> [Work instructions]:
Would you restate the entries below word for word, starting at the first line and ending with the one that has "Na -4.18 17.97 -5.706"?

________________

Relaxed point defects in Na2Ti3O7 (P21/m)

Each is one defect in a periodic cell, named by the atoms that it adds and removes. Nearby atoms may have rearranged, and its site needn't be the most stable one. Unless it was free, the lattice is the bulk crystal's, which may come from another functional.

One Na vacancy (Na39O140Ti60, charge -1), relaxed in r2SCAN:
239
Lattice="-10.8675 3.7848 8.3903 9.1355 11.3545 -0.0141 -7.4035 11.3545 -8.3622" pbc="T T T"
O -0.552 19.873 -8.259
O 1.181 21.768 -7.678
Ti 1.328 19.877 -7.16
Ti -7.783 12.302 -7.106
O -3.446 16.079 -7.119
O -1.513 17.981 -6.739
O -1.519 21.76 -6.749
O -6.029 12.302 -6.59
O -6.07 16.079 -6.548
Ti -1.674 16.087 -6.284
Ti -1.663 19.875 -6.287
Na -4.335 10.479 -5.742
O -8.871 12.301 -5.681
Na -4.348 14.119 -5.747
Na -4.18 17.97 -5.706
O 0.328 19.871 -5.655
O 0.326 16.09 -5.648
O -2.235 23.656 -4.658
O -2.236 12.298 -4.646
O -2.201 16.116 -4.637
O -2.21 19.878 -4.645
Na -6.81 8.519 -4.227
Na -0.614 10.409 -4.185
Na -9.608 14.134 -4.2
Na -0.623 14.2 -4.18
Na -6.806 16.081 -4.221
Na 2.302 16.088 -4.218
Na -0.608 17.987 -4.169
Na -6.822 19.853 -4.21
Na -0.468 21.825 -4.218
O 3.912 14.199 -3.755
O -5.088 10.194 -3.698
O -5.082 14.411 -3.695
O -5.222 17.973 -3.736
O 3.912 17.98 -3.75
O -5.216 21.745 -3.746
Na -3.388 8.589 -2.752
O 1.374 10.408 -2.752
Na -3.254 4.738 -2.679
O -7.736 10.311 -2.711
Na -12.363 12.298 -2.66
Na -3.263 12.295 -2.665
O 1.371 14.199 -2.749
O -7.735 14.293 -2.709
Na -3.375 16.011 -2.745
Na -12.366 16.074 -2.658
O -7.756 17.978 -2.731
O 1.378 17.98 -2.745
Na -3.233 19.875 -2.675
O -7.755 21.756 -2.74
Ti -5.805 10.416 -2.15
Ti -5.771 6.631 -2.089
Ti 3.368 10.409 -2.114
Ti -14.894 14.185 -2.098
Ti -5.802 14.188 -2.149
Ti 3.365 14.197 -2.109
Ti -5.766 17.969 -2.089
Ti -5.76 21.754 -2.1
O -1.349 6.609 -1.851
O -10.483 10.41 -1.834
O -1.369 10.415 -1.848
O -10.484 14.193 -1.832
O -1.37 14.186 -1.846
O -10.491 17.98 -1.828
O -1.352 17.994 -1.84
O 3.219 8.518 -1.669
O -5.901 12.302 -1.666
O 3.209 12.301 -1.673
O 3.214 16.087 -1.661
O -5.915 23.648 -1.661
O -5.915 8.51 -1.622
O -5.912 16.092 -1.617
O -5.919 19.867 -1.646
O -3.986 6.62 -1.27
Ti 0.381 6.623 -1.25
O 5.149 10.41 -1.284
O -13.12 14.189 -1.258
O 5.149 14.194 -1.284
O -13.122 17.977 -1.254
O -3.985 17.981 -1.268
O -3.984 21.76 -1.269
Ti -8.752 10.402 -1.223
O -4.018 10.42 -1.222
Ti 0.365 10.407 -1.25
Ti -8.751 14.203 -1.222
O -4.018 14.179 -1.22
Ti 0.364 14.193 -1.246
Ti -8.756 17.979 -1.226
Ti 0.38 17.979 -1.238
Ti -8.757 21.763 -1.235
O 0.538 4.73 -0.728
O -8.604 8.511 -0.69
O 0.53 8.515 -0.726
O -8.591 12.302 -0.723
O 0.524 12.299 -0.725
O -8.605 16.094 -0.69
O 0.526 16.084 -0.72
O -8.602 19.873 -0.706
O -8.602 23.656 -0.714
Ti -2.516 2.837 -0.273
Ti -2.517 6.629 -0.279
Ti -11.649 10.406 -0.257
Ti -2.542 10.407 -0.269
Ti 6.62 10.418 -0.286
Ti -11.651 14.192 -0.255
Ti -2.542 14.191 -0.267
Ti -2.519 17.972 -0.273
Ti -11.653 21.765 -0.251
O 2.268 6.621 -0.152
O 2.26 10.405 -0.152
Ti -11.656 17.976 -0.248
O -6.876 6.619 -0.122
O -6.876 10.41 -0.119
O -16 14.19 -0.138
O -6.876 14.194 -0.117
O 2.257 14.191 -0.148
O -6.876 17.984 -0.122
O -6.871 21.766 -0.136
O -2.283 4.732 0.118
O -2.29 8.514 0.128
O -11.421 12.3 0.132
O -2.292 12.299 0.136
O 6.85 12.302 0.088
O -11.424 16.086 0.136
O -2.292 16.085 0.132
O -11.425 19.872 0.137
O -2.289 19.869 0.126
Ti 2.496 4.73 0.235
Ti 2.49 8.516 0.244
Ti -6.624 12.302 0.236
Ti 2.481 12.299 0.24
Ti -15.768 16.084 0.238
Ti 2.488 16.083 0.248
Ti -6.638 8.521 0.256
Ti -6.639 16.083 0.261
Ti -6.645 19.873 0.262
Ti -6.639 23.656 0.25
O -0.55 2.834 0.697
O -0.554 6.62 0.694
O -9.693 10.407 0.713
O -0.557 10.404 0.699
O -9.693 14.196 0.713
O -0.559 14.19 0.702
O -9.699 17.984 0.719
O -0.561 17.973 0.706
O -9.695 21.767 0.71
Ti -0.404 4.726 1.216
Ti -9.536 8.511 1.243
Ti -0.408 8.514 1.221
O 3.958 8.514 1.242
Ti -9.529 12.301 1.234
Ti -0.413 12.297 1.224
O 3.954 12.3 1.222
O -14.294 16.084 1.235
Ti -9.54 16.089 1.246
Ti -0.409 16.079 1.227
Ti -9.542 19.875 1.24
O -5.177 4.731 1.256
O -5.176 8.515 1.267
O -14.311 12.309 1.269
O -5.17 12.301 1.257
O -5.178 16.088 1.272
O -5.176 19.876 1.257
O -3.251 2.842 1.627
O -3.242 6.619 1.638
O -3.246 17.98 1.644
O -12.378 10.411 1.651
O -3.243 10.404 1.658
O -12.37 14.193 1.656
O -3.245 14.194 1.66
O -12.375 17.98 1.66
O -7.807 8.513 1.849
O 1.329 8.51 1.822
O -7.799 12.3 1.829
O 1.325 12.294 1.822
O 1.326 16.077 1.829
O -7.807 19.879 1.842
O -7.803 23.661 1.828
O -7.811 16.09 1.851
Ti -3.395 4.727 2.089
Ti -3.398 8.51 2.09
Ti -12.535 12.305 2.103
Ti -3.399 12.299 2.093
Ti 5.733 12.302 2.065
Ti -12.547 16.085 2.103
Ti -3.399 16.088 2.094
Ti -3.397 19.873 2.088
Na 3.23 14.188 2.642
O -1.402 4.728 2.722
Na -5.918 6.627 2.651
O -10.545 8.517 2.746
O -1.403 8.506 2.73
Na -5.914 10.42 2.654
Na 3.232 10.416 2.652
O -10.534 12.304 2.734
O -1.405 12.295 2.734
Na -5.917 14.189 2.658
O -10.551 16.087 2.744
O -1.405 16.084 2.735
Na -5.917 17.984 2.669
Na -5.914 21.779 2.672
O -3.941 4.73 3.732
O -13.084 8.517 3.746
O -3.94 8.507 3.737
O -13.064 12.277 3.75
O -3.946 12.3 3.739
O -3.94 16.093 3.742
Na 0.578 12.281 4.147
Na -8.555 4.723 4.17
Na -2.331 6.618 4.195
Na -8.561 8.521 4.17
Na -11.469 10.416 4.206
Na -2.336 10.404 4.192
Na -8.553 12.307 4.159
Na -2.328 14.191 4.192
Na -8.574 16.091 4.179
Na -2.326 17.981 4.188
O -6.943 6.633 4.621
O -6.94 10.417 4.628
O -6.951 14.196 4.63
O 2.19 14.175 4.605
O -9.483 6.63 5.63
O -9.481 10.413 5.635
O -0.35 14.184 5.616
Na -4.971 8.514 5.706
Na -4.973 12.299 5.708
Na -4.982 16.086 5.703
Ti -7.491 6.625 6.265
Ti -7.493 10.413 6.272
O -12.218 6.631 6.535
O -3.087 10.408 6.525
O -3.084 14.188 6.521
O -7.644 4.728 6.684
O -7.644 8.52 6.713
Ti -10.485 6.619 7.136
O -5.717 10.411 7.111
Ti -1.35 14.197 7.122
O -10.331 4.731 7.651
O -8.594 6.625 8.224

Na in place of one Ti atom (Na41O140Ti59, charge -3), relaxed in r2SCAN:
240
Lattice="-10.8675 3.7848 8.3903 9.1355 11.3545 -0.0141 -7.4035 11.3545 -8.3622" pbc="T T T"
O -0.532 19.859 -8.238
O 1.208 21.748 -7.652
Ti 1.366 19.862 -7.152
Ti -7.7 12.298 -7.087
O -3.429 16.076 -7.097
O -1.487 17.975 -6.735
O -1.491 21.748 -6.717
O -3.422 12.293 -6.499
O -6.058 16.099 -6.515
Ti -1.692 16.073 -6.263
Ti -1.629 19.865 -6.28
O -6.206 12.294 -6.24
Na -4.648 10.504 -5.894
Na -4.65 14.081 -5.886
Na -4.152 17.933 -5.698
O -8.875 12.295 -5.617
O 0.381 16.107 -5.607
O 0.355 19.846 -5.641
O -2.171 16.191 -4.605
O -2.175 19.871 -4.627
O -2.257 23.638 -4.64
O -1.796 12.305 -4.352
Na -6.826 8.488 -4.188
Na -0.488 10.419 -4.166
Na -0.49 14.194 -4.164
Na -6.84 16.1 -4.179
Na 2.353 16.077 -4.2
Na -0.576 17.966 -4.183
Na -6.799 19.86 -4.192
Na -0.598 21.744 -4.179
Na -6.967 12.291 -4.09
Na -9.753 14.175 -4.129
O -5.188 10.338 -3.715
O -5.199 14.235 -3.722
O 3.953 14.216 -3.726
O -5.21 17.974 -3.737
O 3.934 17.968 -3.731
O -5.189 21.683 -3.744
Na -3.288 12.302 -2.765
Na -3.214 8.548 -2.672
O -7.741 10.398 -2.727
O 1.417 10.404 -2.712
Na -12.469 12.351 -2.667
O -7.755 14.178 -2.721
O 1.42 14.232 -2.706
Na -3.275 16.046 -2.699
O -7.745 17.973 -2.717
O 1.405 17.977 -2.722
Na -3.252 19.859 -2.676
O -7.734 21.731 -2.738
Na -3.173 4.735 -2.626
Na -12.348 16.083 -2.586
Ti -5.733 6.622 -2.065
Ti -5.74 10.394 -2.08
Ti 3.424 10.416 -2.075
Ti -14.871 14.207 -2.103
Ti -5.76 14.193 -2.088
Ti 3.423 14.208 -2.07
Ti -5.763 17.967 -2.09
Ti -5.745 21.729 -2.098
O -1.321 2.884 -1.803
O -1.343 6.649 -1.812
O -10.465 10.4 -1.824
O -1.33 10.369 -1.8
O -10.494 14.215 -1.792
O -1.326 14.256 -1.799
O -10.492 17.94 -1.792
O -1.327 17.986 -1.819
O -5.904 12.291 -1.662
O -5.896 16.079 -1.66
O -5.858 23.59 -1.667
O -5.899 8.51 -1.619
O 3.243 8.542 -1.623
O 3.249 12.314 -1.646
O 3.245 16.098 -1.619
O -5.892 19.841 -1.636
O 5.189 10.399 -1.272
O -3.968 14.184 -1.251
O 5.183 14.224 -1.259
O -3.964 17.961 -1.258
O -3.957 21.727 -1.259
O -3.962 6.639 -1.237
Ti 0.406 6.634 -1.223
Ti -8.741 10.411 -1.216
O -3.965 10.418 -1.243
Ti 0.412 10.416 -1.218
O -13.129 14.217 -1.152
Ti -8.764 14.201 -1.205
Ti 0.412 14.205 -1.212
O -13.128 17.949 -1.152
Ti -8.762 17.959 -1.203
Ti 0.404 17.982 -1.217
Ti -8.734 21.746 -1.223
O 0.53 4.771 -0.702
O -8.577 8.515 -0.688
O 0.55 8.534 -0.682
O -8.579 12.295 -0.702
O 0.544 12.313 -0.702
O -8.558 16.075 -0.709
O 0.562 16.097 -0.675
O -8.583 19.847 -0.694
O -8.595 23.616 -0.706
Ti -2.456 2.833 -0.257
Ti -2.489 10.417 -0.252
Ti 6.683 10.416 -0.281
Ti -2.496 14.198 -0.259
Ti -2.503 17.973 -0.254
Ti -2.49 6.631 -0.233
Ti -11.636 10.409 -0.237
O -16.003 14.075 -0.217
Ti -11.655 14.206 -0.16
Ti -11.653 17.955 -0.157
Ti -11.625 21.755 -0.231
O -6.846 6.631 -0.095
O 2.272 6.658 -0.141
O -6.847 10.408 -0.118
O 2.286 10.42 -0.12
O -6.836 14.183 -0.126
O 2.291 14.205 -0.109
O -6.839 17.965 -0.12
O -6.857 21.724 -0.146
O -2.261 12.311 0.149
O 6.809 12.304 0.09
O -2.265 19.864 0.142
O -2.277 4.75 0.16
Ti 2.523 4.729 0.205
O -2.277 8.529 0.167
O -11.403 12.294 0.164
Na -15.544 16.087 0.223
O -11.392 16.078 0.247
O -2.265 16.09 0.162
O -11.404 19.859 0.167
Ti -6.611 23.653 0.206
Ti -6.623 8.524 0.292
Ti 2.511 8.521 0.278
Ti -6.624 12.304 0.271
Ti 2.525 12.305 0.272
Ti -6.615 16.081 0.278
Ti 2.517 16.093 0.294
Ti -6.635 19.86 0.274
O -0.53 2.855 0.735
O -0.547 6.646 0.732
O -9.672 10.401 0.722
O -0.538 10.421 0.737
O -9.65 14.178 0.738
O -0.529 14.201 0.741
O -9.653 17.971 0.74
O -0.535 17.98 0.73
O -9.673 21.744 0.72
Ti -0.369 4.736 1.238
O 3.99 12.302 1.234
O -5.116 16.081 1.248
O -5.152 4.745 1.296
Ti -9.526 8.517 1.26
O -5.154 8.533 1.29
Ti -0.382 8.526 1.251
O 3.977 8.511 1.275
O -14.292 12.297 1.284
Ti -9.527 12.293 1.268
O -5.146 12.308 1.266
Ti -0.378 12.308 1.253
Ti -9.509 16.077 1.306
Ti -0.382 16.09 1.259
Ti -9.531 19.864 1.269
O -5.158 19.863 1.277
O -3.231 2.851 1.679
O -3.231 6.637 1.686
O -12.353 10.397 1.655
O -3.221 10.42 1.676
O -12.283 14.166 1.737
O -3.212 14.197 1.674
O -12.287 17.994 1.735
O -3.218 17.981 1.666
O -7.77 12.291 1.847
O 1.354 12.297 1.849
O -7.706 16.072 1.839
O -7.782 23.633 1.846
O -7.788 8.533 1.859
O 1.345 8.524 1.86
O 1.349 16.099 1.876
O -7.779 19.859 1.855
Ti -3.354 4.725 2.127
Ti -3.366 8.526 2.122
Ti -12.561 12.308 2.124
Ti -3.372 12.31 2.11
Ti 5.81 12.293 2.107
Ti -3.373 16.09 2.116
Ti -3.388 19.877 2.104
Ti -12.614 16.083 2.283
Na -5.85 6.649 2.701
Na -5.879 10.434 2.691
Na 3.316 10.437 2.693
Na 3.324 14.146 2.683
Na -5.902 14.212 2.678
Na -5.911 17.973 2.672
Na -5.924 21.804 2.67
O -1.39 4.754 2.754
O -10.517 8.519 2.765
O -1.387 8.528 2.762
O -10.48 12.26 2.779
O -1.384 12.301 2.758
O -1.385 16.09 2.764
O -10.28 16.074 2.858
O -3.931 4.728 3.771
O -13.051 8.518 3.77
O -3.919 8.533 3.768
O -13.032 12.196 3.784
O -3.925 12.305 3.756
O -3.935 16.089 3.762
Na -8.563 4.732 4.204
Na -2.329 6.632 4.234
Na -8.521 8.555 4.2
Na -11.443 10.436 4.228
Na -2.323 10.416 4.229
Na -8.534 12.328 4.196
Na 0.631 12.277 4.174
Na -8.44 16.092 4.21
Na -2.31 18.001 4.246
Na -2.315 14.18 4.251
O -6.858 6.875 4.649
O -6.934 10.489 4.64
O 2.279 13.957 4.629
O -6.92 14.204 4.658
O -9.468 6.636 5.623
O -0.327 14.188 5.602
Na -5.028 8.457 5.72
O -9.474 10.443 5.655
Na -4.909 12.299 5.75
Na -4.917 16.087 5.773
O -7.502 4.734 6.341
Ti -7.465 6.616 6.265
Ti -7.462 10.443 6.294
O -3.065 10.388 6.536
O -3.047 14.157 6.562
O -7.595 8.582 6.724
O -5.683 10.432 7.118
Ti -10.393 6.587 7.183
Ti -1.255 14.228 7.165
O -10.39 4.733 7.674
O -8.607 6.741 8.149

________________

> [Exercise answer]:
Relaxed point defects in Na2Ti3O7 (P21/m)

Each is one defect in a periodic cell, named by the atoms that it adds and removes. Nearby atoms may have rearranged, and its site needn't be the most stable one. Unless it was free, the lattice is the bulk crystal's, which may come from another functional.

One Na vacancy (Na39O140Ti60, charge -1), relaxed in r2SCAN:
239
Lattice="-10.8675 3.7848 8.3903 9.1355 11.3545 -0.0141 -7.4035 11.3545 -8.3622" pbc="T T T"
O -0.552 19.873 -8.259
O 1.181 21.768 -7.678
Ti 1.328 19.877 -7.16
Ti -7.783 12.302 -7.106
O -3.446 16.079 -7.119
O -1.513 17.981 -6.739
O -1.519 21.76 -6.749
O -6.029 12.302 -6.59
O -6.07 16.079 -6.548
Ti -1.674 16.087 -6.284
Ti -1.663 19.875 -6.287
Na -4.335 10.479 -5.742
O -8.871 12.301 -5.681
Na -4.348 14.119 -5.747
Na -4.18 17.97 -5.706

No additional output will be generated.